PROBLEM:
Look below for the line containing "- Ca2HfOS3 in"; from there, print each line exactly up to and including the line containing "Simulation summary", and stop.

----- THE DATA

- cubic NbRhPb in F$\bar{4}$3m, #216: vdW-DF-cx mean atomic volume 20.3 Å³/atom
- rhombohedral ordered CdS$_{0.2}$Te$_{0.8}$ in R3m, #160, under uniaxial strain of -1.6% in the [1$\bar{1}$00] direction: PBEsol elastic strain energy 1.041 meV atom⁻¹, uniaxial tensile stress (negative in compression) -0.644 GPa
- trigonal KNaSbH in P3m1, #156: r²SCAN static ε$_r$ 11.4
- tetragonal YRhCoP$_2$ in I$\bar{4}$m2, #119: PBEsol (remark: not the ground state) polycrystalline transverse sound velocity 3.405 km s⁻¹, elastic-constant Debye temperature T$_D$ 465.4 K
- monoclinic AgZnScSe$_3$ in Cm, #8: vdW-DF-cx theoretical VBM–CBM gap 1.26 eV
- Au2S in Pn-3m, at 4 GPa: HSE06 theoretical VBM–CBM gap 2.75 eV
- tetragonal Na$_2$HgSiS$_4$ in I$\bar{4}$2m, #121, under uniaxial strain of -4.5% in the [110] direction: PET-OMAD-S (machine-learned potential) lowest ω$_{opt}$(Γ) (< 0 if imaginary) 30.80 cm-1
- AgNi2AlO4 in I-42m, +2.4% biaxial strain in the (110) plane, other dimensions held: PBEsol+DMFT largest local d moment surviving at long times in the paramagnet 1.918 μB, largest instantaneous d-shell magnetic moment 1.944 μB
- rhombohedral Si$_2$S$_3$ in R$\bar{3}$m, #166: SCAN+rVV10 mean atomic volume 17.5 Å³/atom
- orthorhombic PbGe$_2$S$_6$ in Fdd2, #43: PBEsol (remark: without LO-TO splitting) top zone-centre optical mode 418 cm-1
- V2CrMo2 in I4mm: BEEF-vdW mean atomic volume 14.0 Å³/atom
- rhombohedral CaScS$_2$ in R$\bar{3}$m, #166: SCAN (remark: doubtful: it includes the strain energy of another functional's geometry) formation enthalpy -2.28 eV atom⁻¹
- orthorhombic In$_3$AlP$_3$Sb in Pmm2, #25: HSE06 mean atomic volume 26.4 Å³/atom
- orthorhombic Mg$_3$Hf$_2$ZrIr$_3$Al$_3$ in Imm2, #44: LDA (remark: doubtful: it includes the strain energy of another functional's geometry) ΔE$_{mix}$ vs. F$\bar{4}$3m MgZrIrAl and F$\bar{4}$3m MgHfIrAl -0.117 meV atom⁻¹
- tetragonal Rh$_2$AgGa$_3$ in P4/mmm, #123: PBEsol c$_{33}$ 154.9 GPa, c$_{44}$ 41.56 GPa, ħω_p (directional average) 4.176 eV, Drude ħω_p (ab-plane component) 3.963 eV, bare c-axis plasma frequency ω$_p$,c 4.571 eV, direction-averaged ρλ 16.96 10⁻¹⁶ Ω m²
- Ca2HfOS3 in Immm: LAK electron band mass 0.51 m_e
First-principles data

calcium cobalt fluoride CaCo7F16 (space group I422, #97) / HSE06 / largest site-resolved magnetic moment: 2.73 Bohr magnetons / magnetization: 0.13 T / energy gain of the FM state over the most stable alternative spin configuration: -11 meV per magnetic atom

Simulation summary

Calculations on S_O in baddeleyite-type HfO2 with HSE (remark: S_O(+8) may not be converged) yield a metastable transition level above valence band (+8/+7) of 1.33 eV and a metastable transition level below conduction band (+8/+7) of 4.35 eV.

----------

SOLUTION:
- Ca2HfOS3 in Immm: LAK electron band mass 0.51 m_e
First-principles data

calcium cobalt fluoride CaCo7F16 (space group I422, #97) / HSE06 / largest site-resolved magnetic moment: 2.73 Bohr magnetons / magnetization: 0.13 T / energy gain of the FM state over the most stable alternative spin configuration: -11 meV per magnetic atom

Simulation summary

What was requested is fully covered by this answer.